Brief:
In the entries that follow, which lines hold the string "PBEsol"? List them.

Records to use:
Simulation summary

Formula, Symmetry, System, Method, Remark, Result
W2SSe3, P-6m2, "P-6m2 ordered phase, 20% dissimilar pairs", GFN1-xTB (tight binding), -, energy relative to the P-3m1 order with 20% unlike pairs 0.718 meV/atom
GaAlBN3, P6_3mc, -, PBE+D3(BJ), -, lattice constant a 2.998 Å; lattice constant c 20.61 Å; density 3.094 g/cm³; mean distance to the nearest neighbour 1.732 Å
Ni4ZnO5, Immm, "-2.25% biaxial strain in the (001) plane, other dimensions held", PBEsol, doubtful, mean distance to the nearest neighbour 2.030 Å; shortest distance from Ni to its first shell of neighbours 2.025 Å; longest distance from Ni to its first shell of neighbours 2.067 Å
Y2NBr3, Ibam, at a pressure of 3 GPa, r2SCAN, -, mean electron effective mass 1.05 m_e
TlBiSeTe, R3m, (0001) in-plane biaxial strain of -2%, PET-MAD-S 1.6 (machine-learned potential), -, "energy relative to the unstrained cell 3.727 meV/atom; mean in-plane stress, positive in tension -0.919 GPa"
Mn2HgSeTe2, P3m1, -, SevenNet-0 (machine-learned potential), not the ground state; without LO-TO splitting, highest zone-center phonon frequency 186 cm-1
zinc silicon nitride, P-6m2, at a pressure of 6 GPa, PBE+D3(BJ), -, volume 11 Å³/atom
InGa2AlAs4, P-4m2, -, PBEsol, -, lattice constant a 4.078 Å; lattice constant c 11.55 Å; density 5.022 g/cm³; mean distance to the nearest neighbour 2.480 Å; shortest distance from As to its first shell of neighbours 2.460 Å; longest distance from As to its first shell of neighbours 2.601 Å
CdHg3Br8, P-42m, (001) in-plane biaxial strain of -1%, PET-OMAD-S+D3(BJ) (machine-learned potential), -, "energy relative to the unstrained cell 0.230 meV/atom; mean in-plane stress, positive in tension -0.123 GPa"
CdHg2Te3, C2, +1.5% strain applied along the [100] axis, PBE, without LO-TO splitting, highest zone-center phonon frequency 172 cm-1
HfRhSn, P-62m, -, PBE, -, density of states within about 0.2 eV of the Fermi level 0.544 states/eV per atom
BeLa3PS4, P-43m, -, PET-OMAD-S (machine-learned potential), -, volume 25 Å³/atom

Output of the task:
Ni4ZnO5, Immm, "-2.25% biaxial strain in the (001) plane, other dimensions held", PBEsol, doubtful, mean distance to the nearest neighbour 2.030 Å; shortest distance from Ni to its first shell of neighbours 2.025 Å; longest distance from Ni to its first shell of neighbours 2.067 Å
InGa2AlAs4, P-4m2, -, PBEsol, -, lattice constant a 4.078 Å; lattice constant c 11.55 Å; density 5.022 g/cm³; mean distance to the nearest neighbour 2.480 Å; shortest distance from As to its first shell of neighbours 2.460 Å; longest distance from As to its first shell of neighbours 2.601 Å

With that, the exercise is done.